Indicate only the number of lines in the listing below in which the word "learned" appears.

• **INFORMATION SUPPLIED**:
▶
Estimates, from a fitted model

# ML-estimated static permittivity; ML-estimated thermal conductivity [W/m·K]; ML-estimated Youngs modulus [GPa]; ML-estimated Debye temperature [K]; ML-estimated electronic dielectric constant
RbAgTeO3 is 9.2 0.71 32.4 183 3.58
SnZr0.59Ti0.41O3 is 70 2.53 72 302 5.4
Ca0.6Ba0.4MnO3 is 35.9 2.28 186 497 5.9
Ba0.87Ge0.13Se is 12.7 0.97 54 202 5.4
F3RbSr is 7.1 2.37 55 295 1.96
Ir0.67Bi0.2Te1.8 is 24.6 2.48 122 225 20.6
KNbGe2Pb3Se10 is 34.1 0.443 34.5 161 9.0
Au2SeO2 is 9.8 1.95 40.5 157 7.4
FeK6NaO11Ti3 is 10.1 1.52 61 365 3.11
AlSi is 22.3 23.2 117 504 17.7
AlSeH14BrO11 [P2_1/c] is 5.1 1.23 29.8 343 2.37
Li2.7H0.3SbB0.059O4.089 is 10.0 2.72 117 505 3.02
BeAlGeSe4(SeH) is 8.4 2.40 51 253 5.7
Tb2Ru2O7 is 16.4 3.93 220 475 6.8
Ca8Mn3W3Se2O26 is 15.4 1.63 114 412 3.83
ErMn2TaO6 is 22.1 2.07 179 425 4.39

According to ML-r2SCAN+rVV10, Sc<sub>5</sub>Se<sub>6</sub>S<sub>2</sub> (R-3m) has a shear modulus of 18.9 GPa.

Formula; Space group; Method; ion-clamped dielectric constant
CaBe2Sb2; P-3m1; ML-HSE06; 10.5
CsLiSe; P4/nmm, tetragonal; ML-r2SCAN; 3.97
K₃Na₃Bi₂B₄O₁₂; P1̄, triclinic; ML-HSE06; 2.80
LiSc2TaO6; R3; ML-r2SCANh; 4.08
crystal  functional  remark  density [g cm⁻³]
amorphous 31.2ZrO2·15.6La2O3·30.1TiO2·23.1HfO2  ML-r²SCAN+rVV10  a learned potential made the glass  6.15
amorphous 61.2TiO2·21.2B2O3·13.7WO3·3.8Ta2O5  ML-r²SCAN+rVV10  a learned potential made the glass  4.01
amorphous Ge5Te58Se3S34  ML-r²SCAN+rVV10  a learned potential made the glass  4.68
amorphous Si14S86  ML-r²SCAN+rVV10  a learned potential made the glass  2.05
amorphous Ni69Cu24Si7  ML-DFT (r2SCAN)  a learned potential made the glass  8.72
amorphous 67.1HfO2·26.6Ta2O5·6.3TiO2  ML-r²SCAN+rVV10  a learned potential made the glass  8.47
amorphous Ga21Ge25Se54  ML-r²SCAN+rVV10  a learned potential made the glass  4.78
amorphous Zr57Ni29N14  ML-DFT (r2SCAN)  a learned potential made the glass  7.05
amorphous In63Ta37 oxide  ML-r²SCAN+rVV10  a learned potential made the glass  7.46
amorphous 33.3Al2O3·36MgO·30.7CaO  ML-r²SCAN+rVV10  a learned potential made the glass  2.95
amorphous Ga85Co9Y6 oxide  ML-r²SCAN+rVV10  a learned potential made the glass  5.25
amorphous 55.6ZrO2·37.4SiO2·7Nb2O5  ML-r²SCAN+rVV10  a learned potential made the glass  4.20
Surrogate-model predictions for materials that may not exist.

| compound | symmetry | system | method | lattice thermal conductivity κL [W/(m·K)] |
|---|---|---|---|---|
| monoclinic Ca4ZnO5 | C2/m, #12 | absolute temperature 300 K | ML-r²SCAN | 3.1 |
| tetragonal Sr2GeP4S10 | P42/mbc, #135 | absolute temperature 300 K | ML-r²SCAN+rVV10 | 0.9 |
| cubic Rb2LiInF6 | Fm-3m, #225 | absolute temperature 300 K | ML-r²SCAN | 1.6 |
| Sr2CuO2Cl | R-3m | at 300 K | ML-r²SCAN | 5 |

Estimates, from a fitted model

Columns: ML-estimated elastic constant C44 [GPa]; ML-estimated melting point [kelvins]; ML-estimated θ_D [K]; ML-estimated linear thermal expansivity [10⁻⁶/K]
intermetallic AgSn: 23, 625, 187, 19.1
YbPSe₄: 15, 1107, 175, 13.4
AlFeSnBiF₁₂: 24, 890, 313, 13.5
Ti₅Si₂.₉₄Ge₀.₀₆: 100, 2420, 578, 10.4
Mo₅SiP₂: 130, 2200, 462, 7.7
Sr₄PN₂F₇: 30, 1290, 335, 17.8
RbBaF₃ (rubidium barium fluoride): 14, 1299, 245, 22.9
La21Fe8Sb7Ir12: 31, 1425, 190, 11.1
Ag₅Si₃ (silver silicide): 37, 985, 276, 18.1
Cl₃LiMg: 13, 763, 323, 30.3
intermetallic Ba₃Sc₇Ru₂: 10, 1174, 196, 13.5
I₃Cl: 6.3, 332, 104, 54.1
Cs₀.₉K₀.₁BrO₃: 10, 633, 191, 54.7
intermetallic Ni₂MnCu: 110, 1446, 384, 13.7
MnS₀.₀₆O₀.₉₄: 72, 1935, 492, 12.2
Sc₂CdSe₃.₈S₀.₂: 30, 1597, 229, 8.9
trigonal trifluoroarsine (AsF₃) (P3̄c1): 7.5, 303, 190, 36.0
C0.9975O0.0025: 549, 2414, 2205, 1.2
intermetallic ReGa₂: 90, 1608, 373, 9.4
Y(Al2Cd)4: 41, 1034, 347, 17.3
Mg₃Ga₂Si₃O₁₂: 80, 1888, 696, 7.1
Mg0.41Nb0.59PbO3: 70, 1555, 342, 7.7
BT4 (BaTi₄O₉): 66, 1832, 527, 9.1
MgCuO₂ (magnesium copper oxide): 80, 1874, 574, 12.1
ordered Sr₀.₇₅Ca₀.₂₅: 10, 945, 154, 22.4
cubic SbS (Fm3̄m): 21, 861, 205, 19.1
TmI₂ (thulium iodide): 9, 1128, 131, 25.4
NaPb₃I₇ (sodium lead iodide): 8, 680, 107, 32.8
Mg2Pb3: 11, 626, 123, 25.9
ScGa2AgS5: 22, 1303, 267, 9.5
cubic Ge₀.₉₂Se₀.₀₈O₂ (Fm3̄m): 56, 1328, 496, 7.5
CeSr₂O₂C: 37, 1938, 333, 11.1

Estimates, from a fitted model

# ML-estimated heat of formation [eV/atom]; ML-estimated average volume per atom [Å³]
Cs₂NiPtBr₆: -1.17 31.1
As₂Ag₅: 0.02 18.01
Nb5Mg3: 0.05 19.01
SiW₃: -0.13 14.74
IrPd: 0.07 14.26
In₁₂Mo: -0.02 24.9
Hf₃Hg₂O₈: -2.78 13.37
Sc₂Rh: -0.73 19.59
Rb₂TeO₄: -1.64 19.49
Cu11O3: -0.30 12.11
Ca₀.₉₅Sr₀.₀₅FeSi₂O₆: -2.96 11.30
CuGa₃: -0.09 16.58
Nb₀.₉₃Ta₀.₀₇S₂: -1.20 19.50
Li₂Mg₂Se₂O₉: -1.90 11.49
Ir₂B: -0.13 11.82
SrCe₀.₉₆Y₀.₀₄O₂.₉₇₅: -3.53 15.68
Ho₃H₄: -0.67 14.07
RhBr₃: -0.59 25.5
Eu₄P₂O: -1.87 25.4
NaSr2Mg3H11: -0.39 11.88
VMo₇: -0.07 15.26
Cs2LiGdCl6: -2.48 29.2
Fe₇Pd: -0.01 12.59
Cd2SnGe2WO10: -1.82 13.28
◀
• **OUTPUT**: 12